**TASK OBJECTIVE:**
From the material below, return every line that includes "further".

**GIVEN DATA:**
*** Block opens ***

Simulation summary

Al_N in the TiN(001)/m-ZrO$_2$(010)/TiN(001) stack with 5.5 excess O per nm², site 2.0 Å from the electrode's outer plane (interface 1), 5 Ti neighbours, 9.2×10¹³ /cm²
functional: r2SCAN
remark: one site in one model; the defect moves or rebonds away from this site; includes another atom's leaving its site
minimum bond length at the Al atom (Al–O bond): 1.82 angstrom
Bader partial charge of Al: 2.59 e

decomposition of adsorbed Mo(C$_6$H$_6$)$_2$ to adsorbed Mo(C$_6$H$_6$) and adsorbed C$_6$H$_6$ on the Mo(110) surface
functional: r2SCAN+rVV10//rev-vdW-DF2
remark: this method puts whole depositions too far uphill
reaction energy with each species adsorbed separately: -3.64 eV

ligand dissociation step AlH$_2$(Me-amd)(ad) → AlH$_2$(ad) + Me-amd(ad) on the Al/Co-terminated (110) face of CoAl, Me-amd: N,N'-dimethylacetamidinate
functional: rev-vdW-DF2
remark: this method puts whole depositions too far uphill
reaction energy with each species adsorbed separately: 0.75 eV

gaseous PEt2, name: diethylphosphorus
functional: binary-encounter-Bethe (BEB) theory on Hartree-Fock orbitals with an ωB97M-V threshold
remark: not checked against measurements
electron-impact ionisation rate coefficient for Maxwellian electrons at kT = 2 eV: 6e-16 m³/s
electron-impact ionisation rate coefficient for Maxwellian electrons at kT = 3 eV: 3.9e-15 m³/s
electron-impact ionisation rate coefficient for Maxwellian electrons at kT = 5 eV: 2.2e-14 m³/s
electron-impact ionisation rate coefficient for Maxwellian electrons at kT = 10 eV: 1.1e-13 m³/s

w-GaN, stress-free, single domain
functional: r2SCAN
elastic stiffness constant C$_{11}$: 362 GPa
elastic stiffness constant C$_{12}$: 132 GPa
elastic stiffness constant C$_{13}$: 95 GPa
elastic stiffness constant C$_{33}$: 399 GPa
elastic stiffness constant C$_{44}$: 98 GPa

bare α-Al2O3(0001), surface Al atom (bonded to 6 O; 0.7 Å below the adsorbate-free surface's top heavy atom) beside reacted Cl2 (split into Cl (on O) and Cl (on Al)), coverage 0.73 per nm²
functional: r2SCAN ΔSCF on r2SCAN+rVV10 geometries
remark: its lab check passed, but had no case like this; its calibration, in a metal, may not carry over; other products may be lower
BE(Al 2p3/2) relative to E$_{vac}$ of the surface prior to adsorption (single-line experimental calibration): 78.75 eV

N in place of one Si atom 1.6 Å below the Ni/Si-terminated NiSi(010) surface, axes b < a < c, N relaxes off the site
functional: rev-vdW-DF2
remark: metastable, as a structure with a displaced host atom lies lower
z(N) − z(top atoms of clean surface): 0.22 angstrom
deviation of the nitrogen atom from the regular lattice position: 2.21 angstrom
nearest N–Si separation: 1.76 angstrom
nearest N–Ni separation: 1.97 angstrom
partial charge on N from Bader analysis: -1.76 e
maximum relaxation distance of any host atom: 0.67 angstrom

gaseous TeOF, name: fluorooxotellurium
functional: B2GP-PLYP-D3(BJ)//ωB97X-D3(BJ)
EA_ad: 1.95 eV

monoclinic HfO$_2$, W on the Hf site, spin magnetic moments of 2 and 1 μB in charge states -2 and -3, respectively, metastable in charge state -3
functional: r2SCAN
remark: one charge is never the lowest (negative U); the same atoms are lower as another defect; one charge would lose its carrier to a band; such energies were too low in their lab check
vertical photoionisation energy for electron release from charge state -3: 1.01 eV

SiH$_2$Cl/CoSi(100) adsorption system (Co/Si-terminated, 20.5 Co/nm² preadsorbed), simulation cell of 1.17 nm² in the surface plane
functional: rev-vdW-DF2
remark: this method missed its lab check on clean surfaces; an adsorbed state may be short-lived
E$_{form}$ (ref. SiH$_4$(g), HCl(g), H$_2$(g)): -2.98 eV
ΔΔE_ads vs. clean surface (positive = weaker binding): -0.69 eV

V2H in C2/m, r2SCAN structure, axes b < a < c
functional: LAK + Boltzmann transport with a constant mean free path
remark: the same calculation in r2SCAN missed its lab check; the lattice has imaginary phonons at 295 K in one or more functionals
directional mean of the ordinary Hall coefficient for ω$_{cτ}$ ≪ 1 at 295 K (R$_H$ < 0 for electrons): 1.52 ×10⁻¹⁰ m³/C

F at the Rh Σ3 (111)[1$\bar{1}$0] symmetric tilt GB (fcc), area per solute atom of 0.75 nm²
functional: PBEsol
remark: the same calculation in r2SCAN missed its lab check
segregation energy at the most stable site, relative to a substitutional site in bulk Rh (negative = favorable segregation): -0.18 eV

Calculated properties

formula & space group & system & theory & remark & result \\
\hline
interstitial O near the a-Al2O3/a-InGa3Zn2O8 interface & - & 2.9 Å from interface 2 in a-Al2O3, bonded to 4 Al for q = +2 and to 3 Al for q = -2 & HSE06 & one site in one model; shallow levels aren't counted; the defect moves or rebonds away from this site & stable charge state q at EF = EV (amorphous InGa3Zn2O8) 2 e; most stable charge state when EF lies at the CBM of a-InGa3Zn2O8 -2 e \\
a-InZnO (In:Zn = 1:1) & - & O atom (bonded to 3 In and 1 Zn at 1.98 to 2.33 Å), no defects, quench #3 & HSE06 on r2SCAN geometries & such values missed their lab check; a learned potential made the glass & ¹⁷O quadrupole coupling constant (C_Q) 3.22 MHz \\
H⁺ release from [Cr(NH3)3(H2O)3]³⁺ to form [Cr(NH3)3(OH)(H2O)2]²⁺ in aqueous solution & - & - & PBE0-D3(BJ)/SMD//B3LYP-D4 with 12 explicit outer waters & the same calculation in ωB97M-V/SMD missed its lab check; the method's mean absolute error on like measurements is 2.2 log units & pKa (25 °C) 1.1 \\
a-InZnO (In:Zn = 5:1) & - & In atom (bonded to 5 O; 2.66 Å from the defect) at interstitial H (charge -1; as a hydroxyl; nearest metals In at 2.4 Å, In at 2.7 Å, In at 2.7 Å, In at 2.7 Å and In at 2.8 Å) & r2SCAN & such values missed their lab check, which had only other elements; a learned potential made the glass; it may ionize in a larger cell; metals trap two of the electrons, and in HSE06 such forms are almost never as stable as charge +1; the sign means little, as η is near 1 & ¹¹⁵In C_Q -79 MHz; EFG asymmetry parameter η 0.90 \\
AlNi & Pm-3m, no. 221 & Zr substituting for Ni at the (112) antiphase boundary, rigid-body shift (1/2)[11-1] & RPBE on r2SCAN geometries & not checked against measurements; the reference site may not be converged; may be too low, as whole planes slid & ΔE_seg (site adjacent to the fault plane, nearest position, negative = segregation favored) -1.404 eV \\
a-InGaO (In:Ga = 1:5) & - & Ga atom (with a share of the trapped electrons; neighbours O at 1.88, 1.94, 1.95 and 1.99 Å; nearest metal Ga at 2.81 Å; 2.07 Å from the defect) at an O vacancy holding one H (charge -1; as H on metal; the missing O was bonded to 1 In and 3 Ga; nearest metals Ga at 1.5 Å, Ga at 2.1 Å, Ga at 2.1 Å, In at 2.3 Å and In at 3.5 Å) & HSE06 ΔSCF on r2SCAN geometries & not checked against measurements; a learned potential made the glass; metals trap two of the electrons, and in HSE06 such forms are almost never as stable as charge +1; without the cell's charged background, about 0.2 eV higher per unit of positive charge & Ga 2p core-level binding energy shift relative to the Ga average in the defect-free film -0.41 eV \\
3C-SiC & F-43m, no. 216 & lanthanum replacing silicon (La_Si), charge-neutral, 1 unpaired spin & HSE06 (partly with r2SCAN force constants) + T-matrix & not checked against measurements; leaves out scattering by the defect's spin or reorientation; from a small supercell, whose images affect the defect strongly & phonon-scattering resonance frequency f_res 2.4 THz \\
bond-breaking step that turns adsorbed SiCl2F2 into adsorbed SiClF2 plus chlorine adatom on Co/Si-terminated CoSi(100) & - & - & optB88-vdW//rev-vdW-DF2 & the same calculation in rev-vdW-DF2 missed its lab check; DFT didn't follow the whole path & energy of the activated complex relative to the reactant in the gas phase -0.23 eV \\
Cd-for-Al substitution at the (10-10) 180° domain wall of wurtzite-structure AlN & - & IDB* (zigzag) domain wall, total defect charge q = -1, one per 93 Å² of wall area, no bowing or kinks during wall motion & r2SCAN on r2SCAN+rVV10 geometries & not checked against measurements; uncorrected for its images' field, which can attract the wall & activation energy of the single wall step that crosses the defect, taken in the easier direction 3.306 eV; energy barrier for the domain wall to step through the defect in the harder direction 3.590 eV; Ea for domain-wall motion past the defect (overall, easy direction) 3.581 eV; Ea for domain-wall motion past the defect (overall, hard direction) 3.632 eV \\
atomic H adsorbed on bare CoSi2(111), ending in a Si-Co-Si trilayer & - & adsorbate density 0.91 nm^-2 & r2SCAN+rVV10 & - & surface deformation energy 0.06 eV; interaction energy of the deformed adsorbate and surface -3.01 eV; nonlocal dispersion contribution to the adsorption energy -0.03 eV; adsorption-induced change in zero-point energy 0.18 eV; maximum adsorbate vibrational wavenumber (harmonic approximation) 1558 cm^-1 \\
amorphous In-Ga-Zn-O (In:Ga:Zn = 2:1:1) & - & Zn atom (bonded to 4 O; 3.62 Å from the defect) at an O vacancy holding one H (charge -1; as H on metal; the missing O was bonded to 1 In, 1 Ga and 1 Zn; nearest metals Zn at 1.9 Å, In at 2.2 Å, Ga at 2.4 Å, Ga at 3.0 Å and Ga at 3.4 Å) & LAK on r2SCAN geometries & such values missed their lab check; a learned potential made the glass; metals trap two of the electrons, and in HSE06 such forms are almost never as stable as charge +1; includes a lasting rearrangement of the glass & C_Q (e²qQ/h) of ⁶⁷Zn 20.9 MHz \\
inward migration of H at the C54-TiSi2(111) surface with Si termination & - & axes a < b < c, 1.5 H atoms/nm², from its most stable site up to 2.15 Å deep to that 2.15 to 4.3 Å deep, no tunneling & RPBE + harmonic transition-state theory on rescaled rev-vdW-DF2 geometries and vibrations & not checked against measurements; the clean surface is partly reconstructed & decadic logarithm of the 200 °C rate coefficient in s⁻¹ 8.5; decadic logarithm of the 300 °C rate coefficient in s⁻¹ 9.4; decadic logarithm of the 400 °C rate coefficient in s⁻¹ 10.0 \\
## SiH(CH3)3 + HCOOH → SiH(CH3)2(OCHO) + CH4 (gas-phase protonolysis)
ωB97X-D3(BJ) results
d(Si–O) of the new bond in the first product: 1.71 Å
MBO of the newly formed Si–O bond in product 1: 0.98
Si Hirshfeld charge (first product): 0.43 e
H-C distance (new bond, second product): 1.10 Å
Mayer's bond order for the new hydrogen-carbon bond in the second-listed product: 1.00

## the reaction NH3* + F* → NH2* + HF* on Cu(111)
optB88-vdW//rev-vdW-DF2 results
remark: not checked against measurements
ΔE_rxn (species adsorbed separately): 0.82 eV

## gas-phase reaction Zn(N(CH3)2)(C2H5) → Zn(C2H5) + N(CH3)2
a collision-limit estimate on ωB97M(2)//PBE0-D3(BJ) with Lindemann falloff results
remark: not checked against measurements
decadic logarithm of the maximum rate coefficient in s⁻¹ at 300 °C in 100 Pa of N2: -8.2

## the aqueous cleavage of the Al-O bond of [Al(OH)3-OSi(OH)3]⁻ (a cluster model of a silicate of Al) by H3PO4, 3 further explicit waters, etchant at 1 mol/L, a path on which the metal first binds the new group
r2SCAN-D4/SMD//B3LYP-D4 results
remark: this method missed its lab check; includes the metal's uptake of water; the metal may hold too few waters; forms with a further bridge, which can be much lower, were left out
ΔG of the product complex vs. separated reactants (25 °C): -32.5 kJ/mol

## CH2C* → CHC* + H* on the Si-terminated (10-11) surface of hexagonal MoSi2
r2SCAN+rVV10//rev-vdW-DF2 results
remark: not checked against measurements
ΔE_rxn (species adsorbed separately): -0.18 eV

## a-SiO2 (4.1 OH/nm²), reaction O-H* + SiH2(NEt2)2 → O-SiH(NEt2)2* + H2 (first ligand exchange), slab area 1.45 nm² per cell
rev-vdW-DF2//r2SCAN+rVV10 results
remark: r2SCAN+rVV10 missed its lab check on barriers; one patch of a glass that a learned potential made
intrinsic activation energy (adsorbed state to transition state): 1.37 eV
transition-state energy relative to the separated reactants: 0.18 eV
reverse energy barrier from the product state before desorption: 2.17 eV
largest energy rise from any state to any later state along the reaction coordinate, including product desorption: 1.37 eV

## c-BAs, P_i
G0W0 from r2SCAN + r2SCAN relaxation energies results
remark: a lower state may be missing; a charge may not be stable; not converged with the cell's size; not checked against measurements
transition level ε(0/1+) measured from the VBM: 0.78 eV

## amorphous In-Ga oxide (In:Ga = 2:1), O atom (bonded to 4 In at 2.10 to 2.34 Å), defect-free, quenched sample 1
HSE06 on r2SCAN geometries results
remark: such values missed their lab check; a learned potential made the glass
¹⁷O quadrupole coupling constant (C_Q): -2.10 MHz

## (0001)/(111)-oriented Ru(hcp)/Ir(fcc) interface, listed bottom to top, strain ≤ 0.3%, close-packed rows parallel
LAK + Landauer transport results
remark: the same calculation in r2SCAN missed its lab check; an idealized interface
RA product: 0.320 fΩ m²
mean reflection coefficient for electrons arriving from the bottom Ru layer: 32.9 %
mean electron reflectance for downward incidence from the upper Ir: 39.4 %
area-normalised Landauer conductance, G/A: 1.132 ×10¹⁵ S/m²

## gaseous Zn(SiH3)2, name: bis(silyl)zinc
ωB97M-V without VV10//ωB97X-D3(BJ) results
remark: not checked against measurements
rotationally averaged electronic polarisability in the static limit: 14.2 Å3

## NiCl2(10-14), top Ni atom (originally bonded to 5 Cl) carrying 2 NMe3, 1.44 nm^2 surface supercell
r2SCAN+rVV10 results
atoms-in-molecules (AIM) Bader charge of Ni: 1.14 e
total Bader charge of the ligands: 0.30 e
Δz(Ni), outward positive: 1.53 Å
shortest Ni-surface bond distance, d_min: 2.34 Å
residual coordination number of the Ni atom to the surface: 3

## gaseous CFClBr2, name: dibromochlorofluoromethane
PBE0-D3(BJ)//ωB97X-D3(BJ) results
vertical IP: 10.44 eV

## Si(100) 2×1 with both atoms of every dimer bearing one F, etch step H(g) → H (on its neighbour Si), with the surface's Si-Si parted (the first reaction of H• near the Si-Si back bond of (*Si)2(*SiF)SiF), 1.18 nm^2 surface supercell
HSE06-D3(BJ)//r2SCAN+rVV10 with a ωB97M-V cluster correction results
remark: not checked against measurements
energy of the product relative to the separated reactants: -0.93 eV

## gaseous CoBr(CO)2, name: bromodicarbonylcobalt
r2SCAN-D4//ωB97X-D3(BJ) results
remark: not checked against measurements
vertical IP: 9.00 eV
AIE: 8.99 eV
vertical electron affinity: 1.69 eV
adiabatic electron affinity: 2.24 eV
vertical photodetachment energy of the anion: 2.32 eV

## clean Ru(0001), reaction APTES → C9H22NO3Si* + H* (by C-H scission; APTES = (3-aminopropyl)triethoxysilane), in-plane cell area 1.01 nm², pressure of the gas 10 Pa
transition-state theory on rev-vdW-DF2//r2SCAN+rVV10 results
remark: this method missed its lab check on sticking probabilities; crowded by its periodic images; with estimated vibrations
Arrhenius activation energy referenced to the adsorbed state at 250 °C: 0.36 eV
decadic logarithm of the rate coefficient in s⁻¹ for reaction out of the adsorbed state at 250 °C: 9.2
log10 of the reverse rate constant in s⁻¹ at 250 °C: 2.7
log10 of the reaction probability per surface collision at 250 °C: 0.0

## a-HfO2/a-InGaZn4O7 interface with a nearby oxygen vacancy, 2.7 Å into the amorphous InGaZn4O7 from interface 1, total charge +2, reaction: H in the O vacancy + H on a nearby anion → the vacancy + H2
r2SCAN + harmonic transition-state theory results
remark: one path at one site in one model; only H's modes are counted; no tunnelling; not checked against measurements
hydrogen/deuterium rate ratio of the forward reaction at 125 °C: 3.8
hydrogen/deuterium rate ratio of the forward reaction at 400 °C: 2.4
KIE (k_H/k_D) of the reverse reaction at 125 °C: 2.5
KIE (k_H/k_D) of the reverse reaction at 400 °C: 2.1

{"compound": "gas-phase dissociation SeMe(CF3)⁺ → SeMe⁺ + CF3", "method": "ωB97M-V//ωB97X-D3(BJ)", "remark": "not checked against measurements", "0 K dissociation energy [eV]": 2.41}
{"compound": "CH3CCC(CH3)O(ads) → CH3CCCCH3(ads) + O(ads) on the Mo(110) surface", "method": "optB88-vdW//rev-vdW-DF2", "remark": "the same calculation in rev-vdW-DF2 missed its lab check", "barrier height from the adsorbed reactant to the transition state [eV]": 0.22, "E_TS relative to the gas-phase reactant [eV]": -4.58}
{"compound": "amorphous SiO2 bearing 4.1 OH groups per square nanometer", "system": "C atom (in a molecule with no bond to the surface; bonded to H, 2 C and Ru; C-C 1.42 Å, C-Ru 2.22 Å; one of 6 alike) of intact adsorbed (benzene)(1,3-cyclohexadiene)ruthenium, θ = 0.69 nm⁻²", "method": "PBEsol ΔSCF on r2SCAN+rVV10 geometries", "remark": "its lab check passed, but had no case like this; one small patch, and a learned potential made the glass; the surface is metastable, as it has a lower form", "binding energy E_b of the carbon 1s level with respect to the vacuum level of the surface without adsorbates (calibrated to one measured line) [eV]": 290.19}
{"compound": "gas-phase release of a singly charged iodine cation from PH2I⁺ to form PH2", "method": "ωB97M-V//ωB97X-D3(BJ)", "remark": "not checked against measurements", "0 K dissociation energy [eV]": 3.15}
{"compound": "Fe_Mo–V_S complex in free-standing monolayer 2H-MoS2", "method": "r2SCAN+rVV10", "remark": "not checked against measurements", "binding energy of the complex for neutral defects (positive means attraction) [eV]": 1.39}
{"compound": "tin–mercury neutral-atom pair in isolation", "system": "lowest-energy state found, zero impact parameter, as a function of c.m. collision energy", "method": "scalar-relativistic r2SCAN", "remark": "not checked against measurements", "r_min(E = 1000 eV) [Å]": 0.768, "r_min(E = 3000 eV) [Å]": 0.565}
{"compound": "TaN", "space_group": "P-6m2", "system": "free-standing 0.62 nm diameter [0001] nanowire, 8 atoms per repeat, as Ta4N4", "method": "PBEsol on rescaled r2SCAN geometries", "remark": "this method missed its lab check on elements' work functions; partly reconstructed from the ideal cut", "work function [eV]": 3.77}
{"compound": "aluminum-doped Hf0.5Zr0.5O2 in the polar Pca2_1 phase, Al on 6.25% of cation sites with compensating V_O on 1.56% of O sites", "system": "(111) film, equibiaxial strain -1%, one SQS realization, cell contents Hf15Zr15Al2O63", "method": "r2SCAN+rVV10", "mean Born dynamical charge of Al [e]": 3.36, "mean Born dynamical charge of Hf [e]": 5.19, "mean Born dynamical charge of Zr [e]": 5.29, "mean Born dynamical charge of O [e]": -2.60}
{"compound": "PtSi", "space_group": "Pnma", "system": "isolated [010] nanowire with a diameter of 0.57 nm, made, modeled as a periodic Pt3Si3 cell of 6 atoms", "method": "r2SCAN", "remark": "magnetic here, unlike the bulk, perhaps spuriously", "average change in bond distances from the unrelaxed bulk cut to the optimized geometry [%]": -2.1, "largest center-to-center distance between atoms across the nanowire [Å]": 4.0}
{"compound": "4H-SiC", "system": "zirconium substitutional on carbon, polytype 4H, site C(k), defect charge +1, unpaired electrons: 1, Zr off-site after relaxation, defect density 1e20 cm^-3, scattering by free carriers excluded", "method": "PBEsol (partly with r2SCAN force constants) + T-matrix and Boltzmann transport", "remark": "the same calculation in r2SCAN missed its lab check on dopants that give free carriers; leaves out scattering by the defect's spin or reorientation; from a small supercell, whose images affect the defect strongly", "mean phonon-defect scattering rate τ⁻¹ at 2 THz from the mass perturbation V_M alone [ns⁻¹]": 0.81, "mean phonon-defect scattering rate τ⁻¹ at 3 THz from the mass perturbation V_M alone [ns⁻¹]": 5.9, "mean phonon-defect scattering rate τ⁻¹ at 4 THz from the mass perturbation V_M alone [ns⁻¹]": 35, "mean phonon-defect scattering rate τ⁻¹ at 6 THz from the mass perturbation V_M alone [ns⁻¹]": 310, "mean phonon-defect scattering rate τ⁻¹ at 8 THz from the mass perturbation V_M alone [ns⁻¹]": 78, "mean phonon-defect scattering rate τ⁻¹ at 12 THz from the mass perturbation V_M alone [ns⁻¹]": 72}
{"compound": "alpha-Al2O3", "space_group": "R-3c", "system": "Cl on O's site next to Si on Al's site, charge 0, atom: Al with 5 O at 1.80 to 2.08 Å and 1 Cl at 2.12 Å, 2.1 Å from the defect", "method": "HSE06 ΔSCF on r2SCAN geometries", "remark": "such values missed their lab check, which had only other elements", "Al 2p binding energy shift with respect to the pristine bulk [eV]": 0.15}
{"compound": "a vacancy of Pb paired with a vacancy of O at the 180° domain wall on (100) in tetragonal PbTiO3", "system": "with a and b clamped to SrTiO3, charge 0, defect at (0, 0, 0) and (-0.5, -0.5, 0) of the non-polar parent's cell, one defect per 65 Å² of wall, wall moving held flat", "method": "PBEsol on r2SCAN+rVV10 geometries", "remark": "not checked against measurements; the defect partly reverses its neighbours", "barrier to the wall stepping through the defect in the more favourable direction [eV]": 0.101, "E_b (wall step through the defect, harder direction) [eV]": 0.199, "overall barrier to wall passage through the defect, lower-barrier direction [eV]": 0.711, "overall DW propagation barrier across the defect site (harder direction) [eV]": 0.711}
{"compound": "atomic O adsorbed on Pt(111)", "method": "r2SCAN+rVV10//rev-vdW-DF2", "remark": "the same calculation in rev-vdW-DF2 missed its lab check", "formation energy with H2O(g) and H2(g) as reference states [eV]": 0.97}
{"compound": "Si at a Σ = 5 (001) twist boundary in fcc Rh", "system": "Rh-site substitution at the loosest site, GB area per solute 0.72 nm²", "method": "r2SCAN", "remark": "this method missed its lab check", "impurity segregation energy with respect to the substitutional position in bulk Rh (negative = attractive) [eV]": 0.28}
{"compound": "CH3NHC on Ni-terminated δ-Ni2Si(100), indexed with b < a < c", "method": "r2SCAN+rVV10//rev-vdW-DF2", "remark": "the same calculation in rev-vdW-DF2 missed its lab check", "E_f [CH4(g)/NH3(g)/H2(g) reference] [eV]": 2.55}
{"compound": "wurtzite GaN with Gd on 8.33% of the cation sites", "system": "(0001) film at -1% biaxial strain, one quasi-random Ga44Gd4N48 cell, uniform polarization reversal through the layered hexagonal structure", "method": "LDA", "P_s along c (ΔP/2) [μC/cm2]": 134.0}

*** Block closes ***

**SOLUTION FOR THIS EXERCISE:**
## the aqueous cleavage of the Al-O bond of [Al(OH)3-OSi(OH)3]⁻ (a cluster model of a silicate of Al) by H3PO4, 3 further explicit waters, etchant at 1 mol/L, a path on which the metal first binds the new group
remark: this method missed its lab check; includes the metal's uptake of water; the metal may hold too few waters; forms with a further bridge, which can be much lower, were left out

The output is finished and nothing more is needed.